> _WHAT THE TASK REQUIRES_
Check every line of the records below for the string "lattice", then report only how many lines have it.

> _EXTRACTED RECORDS_
- - - - -

{"formula": "LaSi2", "sg": "P4332", "xc": "PBE", "remark": "doubtful: the cell is unstable against strain in DFT", "elastic stiffness coefficient c11 [GPa]": -83.49, "elastic stiffness coefficient c12 [GPa]": 159.2, "elastic stiffness coefficient c44 [GPa]": 18.57}
{"formula": "Li2NCl", "sg": "P-6m2", "xc": "PET-MAD-S 1.6 (machine-learned potential)", "elastic stiffness coefficient c11 [GPa]": 33.06, "elastic stiffness coefficient c12 [GPa]": 82.69, "elastic stiffness coefficient c13 [GPa]": 3.01, "elastic stiffness coefficient c33 [GPa]": 116.8, "elastic stiffness coefficient c44 [GPa]": 6.60}
{"formula": "InBN2", "sg": "R3m", "xc": "PET-OMat-S (machine-learned potential)", "remark": "doubtful: the cell is unstable against strain in DFT", "elastic stiffness coefficient c11 [GPa]": -169.0, "elastic stiffness coefficient c12 [GPa]": 491.3, "elastic stiffness coefficient c13 [GPa]": 103.5, "elastic stiffness coefficient c33 [GPa]": 488.9, "elastic stiffness coefficient c44 [GPa]": 47.74}
{"formula": "CaTiO3", "sg": "R3m", "xc": "MACE-MPA-0 (machine-learned potential)", "remark": "doubtful: the cell is unstable against strain in DFT", "elastic stiffness coefficient c11 [GPa]": 260.4, "elastic stiffness coefficient c12 [GPa]": 105.6, "elastic stiffness coefficient c13 [GPa]": 69.36, "elastic stiffness coefficient c33 [GPa]": 191.0, "elastic stiffness coefficient c44 [GPa]": -600.3}
{"formula": "ScInSn", "sg": "F-43m", "case": "lattice fixed to that of ScAuSn", "xc": "PET-MAD-S 1.6 (machine-learned potential)", "elastic stiffness coefficient c11 [GPa]": 90.77, "elastic stiffness coefficient c12 [GPa]": 118.6, "elastic stiffness coefficient c44 [GPa]": -14.78}
{"formula": "ScAlBN3", "sg": "P3m1", "xc": "MACE-MPA-0 (machine-learned potential)", "elastic stiffness coefficient c11 [GPa]": 163.7, "elastic stiffness coefficient c12 [GPa]": 255.9, "elastic stiffness coefficient c13 [GPa]": 116.4, "elastic stiffness coefficient c33 [GPa]": 403.7, "elastic stiffness coefficient c44 [GPa]": -422.0}
{"formula": "Li4SrTe2Br2", "sg": "P4/mmm", "case": "lattice fixed to that of Li4SrSe2Br2", "xc": "PBE", "elastic stiffness coefficient c11 [GPa]": 48.34, "elastic stiffness coefficient c12 [GPa]": 19.20, "elastic stiffness coefficient c13 [GPa]": 28.95, "elastic stiffness coefficient c33 [GPa]": 61.17, "elastic stiffness coefficient c44 [GPa]": -4.38}
{"formula": "ZnSnN2", "sg": "R-3m", "xc": "PBEsol", "remark": "doubtful: the cell is unstable against strain in DFT", "elastic stiffness coefficient c11 [GPa]": 368.3, "elastic stiffness coefficient c12 [GPa]": 120.8, "elastic stiffness coefficient c13 [GPa]": 85.33, "elastic stiffness coefficient c33 [GPa]": 332.4, "elastic stiffness coefficient c44 [GPa]": 14.44}
{"formula": "MnCoPb", "sg": "F-43m", "xc": "MACE-MPA-0 (machine-learned potential)", "elastic stiffness coefficient c11 [GPa]": 52.70, "elastic stiffness coefficient c12 [GPa]": 76.54, "elastic stiffness coefficient c44 [GPa]": -5.61}
{"formula": "W", "sg": "Fm-3m", "xc": "vdW-DF", "remark": "doubtful: the cell is unstable against strain in DFT", "elastic stiffness coefficient c11 [GPa]": 60.60, "elastic stiffness coefficient c12 [GPa]": 388.1, "elastic stiffness coefficient c44 [GPa]": -136.0}
{"formula": "Ga5SbN4As2", "sg": "P3m1", "xc": "PET-MAD-S 1.6 (machine-learned potential)", "elastic stiffness coefficient c11 [GPa]": 170.7, "elastic stiffness coefficient c12 [GPa]": 85.76, "elastic stiffness coefficient c13 [GPa]": 28.42, "elastic stiffness coefficient c33 [GPa]": 118.5, "elastic stiffness coefficient c44 [GPa]": -6.67}
{"formula": "Pb2HfTiO6", "sg": "R3m", "xc": "SevenNet-0 (machine-learned potential)", "elastic stiffness coefficient c11 [GPa]": 218.7, "elastic stiffness coefficient c12 [GPa]": 102.7, "elastic stiffness coefficient c13 [GPa]": 70.61, "elastic stiffness coefficient c33 [GPa]": 196.0, "elastic stiffness coefficient c44 [GPa]": -9.50}
{"formula": "MgRuAs2", "sg": "R3m", "xc": "PET-OMAD-S (machine-learned potential)", "elastic stiffness coefficient c11 [GPa]": 54.24, "elastic stiffness coefficient c12 [GPa]": 148.8, "elastic stiffness coefficient c13 [GPa]": 47.07, "elastic stiffness coefficient c33 [GPa]": 52.30, "elastic stiffness coefficient c44 [GPa]": -354.4}
{"formula": "TiCu", "sg": "R-3m", "xc": "MACE-MPA-0 (machine-learned potential)", "elastic stiffness coefficient c11 [GPa]": 160.0, "elastic stiffness coefficient c12 [GPa]": 103.3, "elastic stiffness coefficient c13 [GPa]": 95.83, "elastic stiffness coefficient c33 [GPa]": 184.8, "elastic stiffness coefficient c44 [GPa]": 41.31}
{"formula": "bcc In", "xc": "PET-MAD-S 1.6 (machine-learned potential)", "elastic stiffness coefficient c11 [GPa]": 28.28, "elastic stiffness coefficient c12 [GPa]": 37.74, "elastic stiffness coefficient c44 [GPa]": 3.83}
{"formula": "Ag3Au3GaSb", "sg": "R3m", "xc": "PET-OMat-S (machine-learned potential)", "elastic stiffness coefficient c11 [GPa]": 92.32, "elastic stiffness coefficient c12 [GPa]": 106.1, "elastic stiffness coefficient c13 [GPa]": 67.84, "elastic stiffness coefficient c33 [GPa]": 81.81, "elastic stiffness coefficient c44 [GPa]": -15.22}
{"formula": "Mg2AgGe", "sg": "F-43m", "xc": "PET-OMat-S (machine-learned potential)", "elastic stiffness coefficient c11 [GPa]": 28.32, "elastic stiffness coefficient c12 [GPa]": 55.74, "elastic stiffness coefficient c44 [GPa]": 15.36}
{"formula": "CuZnTi2O6", "sg": "R3", "xc": "MACE-MPA-0 (machine-learned potential)", "elastic stiffness coefficient c11 [GPa]": 232.8, "elastic stiffness coefficient c12 [GPa]": 197.1, "elastic stiffness coefficient c13 [GPa]": 113.9, "elastic stiffness coefficient c33 [GPa]": 231.3, "elastic stiffness coefficient c44 [GPa]": 24.32}
{"formula": "Sr3YSi8", "sg": "R32", "xc": "SevenNet-0 (machine-learned potential)", "elastic stiffness coefficient c11 [GPa]": 75.48, "elastic stiffness coefficient c12 [GPa]": 60.61, "elastic stiffness coefficient c13 [GPa]": 53.79, "elastic stiffness coefficient c33 [GPa]": 95.25, "elastic stiffness coefficient c44 [GPa]": 2.46}
{"formula": "TiSi2", "sg": "Fm-3m", "xc": "PBE", "remark": "doubtful: the cell is unstable against strain in DFT", "elastic stiffness coefficient c11 [GPa]": 2.40, "elastic stiffness coefficient c12 [GPa]": 131.2, "elastic stiffness coefficient c44 [GPa]": -37.68}
{"formula": "fcc Mo", "xc": "PBEsol", "remark": "doubtful: the cell is unstable against strain in DFT", "elastic stiffness coefficient c11 [GPa]": 123.8, "elastic stiffness coefficient c12 [GPa]": 327.6, "elastic stiffness coefficient c44 [GPa]": -0.26}
{"formula": "RuIrSi4", "sg": "R-3m", "xc": "MACE-MPA-0 (machine-learned potential)", "remark": "doubtful: it relaxed to a cell whose proportions differ from the given one's by over 8%", "elastic stiffness coefficient c11 [GPa]": 214.6, "elastic stiffness coefficient c12 [GPa]": 167.5, "elastic stiffness coefficient c13 [GPa]": 154.4, "elastic stiffness coefficient c33 [GPa]": 214.4, "elastic stiffness coefficient c44 [GPa]": 7.06}
{"formula": "Au3AgIn", "sg": "P3m1", "xc": "PET-OMat-S (machine-learned potential)", "elastic stiffness coefficient c11 [GPa]": 90.93, "elastic stiffness coefficient c12 [GPa]": 101.7, "elastic stiffness coefficient c13 [GPa]": 69.67, "elastic stiffness coefficient c33 [GPa]": 125.8, "elastic stiffness coefficient c44 [GPa]": 5.69}
{"formula": "Fe3Co3Ga2", "sg": "R-3m", "xc": "SevenNet-l3i5 (machine-learned potential)", "remark": "not the ground state", "elastic stiffness coefficient c11 [GPa]": 257.4, "elastic stiffness coefficient c12 [GPa]": 133.6, "elastic stiffness coefficient c13 [GPa]": 101.4, "elastic stiffness coefficient c33 [GPa]": 308.1, "elastic stiffness coefficient c44 [GPa]": 30.75}
{"formula": "B2 TaRu", "sg": "Pm-3m", "xc": "MACE-MPA-0 (machine-learned potential)", "remark": "doubtful: the cell is unstable against strain in DFT", "elastic stiffness coefficient c11 [GPa]": 131.6, "elastic stiffness coefficient c12 [GPa]": 232.3, "elastic stiffness coefficient c44 [GPa]": 42.65}
{"formula": "Pb6ZnSe7", "sg": "R-3m", "xc": "MACE-MPA-0 (machine-learned potential)", "elastic stiffness coefficient c11 [GPa]": 40.05, "elastic stiffness coefficient c12 [GPa]": 60.48, "elastic stiffness coefficient c13 [GPa]": 37.99, "elastic stiffness coefficient c33 [GPa]": 71.44, "elastic stiffness coefficient c44 [GPa]": 18.53}
{"formula": "MgTe3", "sg": "P-421m", "xc": "PBEsol", "elastic stiffness coefficient c11 [GPa]": 67.75, "elastic stiffness coefficient c12 [GPa]": 37.70, "elastic stiffness coefficient c13 [GPa]": 11.45, "elastic stiffness coefficient c33 [GPa]": 25.88, "elastic stiffness coefficient c44 [GPa]": -0.07}
{"formula": "rocksalt VH", "sg": "Fm-3m", "xc": "AM05", "remark": "doubtful: the cell is unstable against strain in DFT", "elastic stiffness coefficient c11 [GPa]": 212.7, "elastic stiffness coefficient c12 [GPa]": 209.6, "elastic stiffness coefficient c44 [GPa]": -15.37}
{"formula": "LaHg5", "sg": "P6/mmm", "xc": "PET-OMat-S (machine-learned potential)", "remark": "doubtful: it relaxed to a cell whose proportions differ from the given one's by over 8%", "elastic stiffness coefficient c11 [GPa]": 78.03, "elastic stiffness coefficient c12 [GPa]": 43.93, "elastic stiffness coefficient c13 [GPa]": 23.35, "elastic stiffness coefficient c33 [GPa]": 31.51, "elastic stiffness coefficient c44 [GPa]": -0.12}
{"formula": "BaIn4Si3", "sg": "P4/mmm", "xc": "PET-MAD-S 1.6 (machine-learned potential)", "remark": "doubtful: it relaxed to a cell whose proportions differ from the given one's by over 8%", "elastic stiffness coefficient c11 [GPa]": 58.18, "elastic stiffness coefficient c12 [GPa]": 39.04, "elastic stiffness coefficient c13 [GPa]": 28.21, "elastic stiffness coefficient c33 [GPa]": 86.97, "elastic stiffness coefficient c44 [GPa]": -17.43}
{"formula": "CsCl-type PdMn", "xc": "PET-OMat-S (machine-learned potential)", "remark": "not the ground state", "elastic stiffness coefficient c11 [GPa]": 116.6, "elastic stiffness coefficient c12 [GPa]": 122.0, "elastic stiffness coefficient c44 [GPa]": 76.09}
{"formula": "VN", "sg": "Fm-3m", "experimental value": "VN (cubic, Fm-3m): C11 = 537 GPa (epitaxial single-crystal film on MgO(001), 2.6 um thick, SAW velocity directional variation)", "xc": "PBEsol", "remark": "doubtful", "elastic stiffness coefficient c11 [GPa]": 698.0}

- - - - -

> _SOLUTION TO THIS PROBLEM_
2